### What the task asks
What this exercise calls for is an exact copy of the data.

-- Opening Marker --

Computed values

| crystal | space group | functional | remark | mixing energy relative to AlAs and AlSb in the Pa3̄ structure [meV/atom] |
|---|---|---|---|---|
| Al₄Sb₃As | P2₁ | HSE06 | doubtful: it includes the strain energy of another functional's geometry | 19.05 |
Computed values

Within r²SCAN, the H interstitial in 4H-silicon carbide (P63mc) (4H polytype, charge -1, C3v symmetry) is found to have a mean distance from H to 4 Si neighbours (for the defect's H, 96-site cell, one k-point) of 1.809 Å and a net spin moment of 0 μB.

-- Closing Marker --

### Solution to this problem
Computed values

| crystal | space group | functional | remark | mixing energy relative to AlAs and AlSb in the Pa3̄ structure [meV/atom] |
|---|---|---|---|---|
| Al₄Sb₃As | P2₁ | HSE06 | doubtful: it includes the strain energy of another functional's geometry | 19.05 |
Computed values

Within r²SCAN, the H interstitial in 4H-silicon carbide (P63mc) (4H polytype, charge -1, C3v symmetry) is found to have a mean distance from H to 4 Si neighbours (for the defect's H, 96-site cell, one k-point) of 1.809 Å and a net spin moment of 0 μB.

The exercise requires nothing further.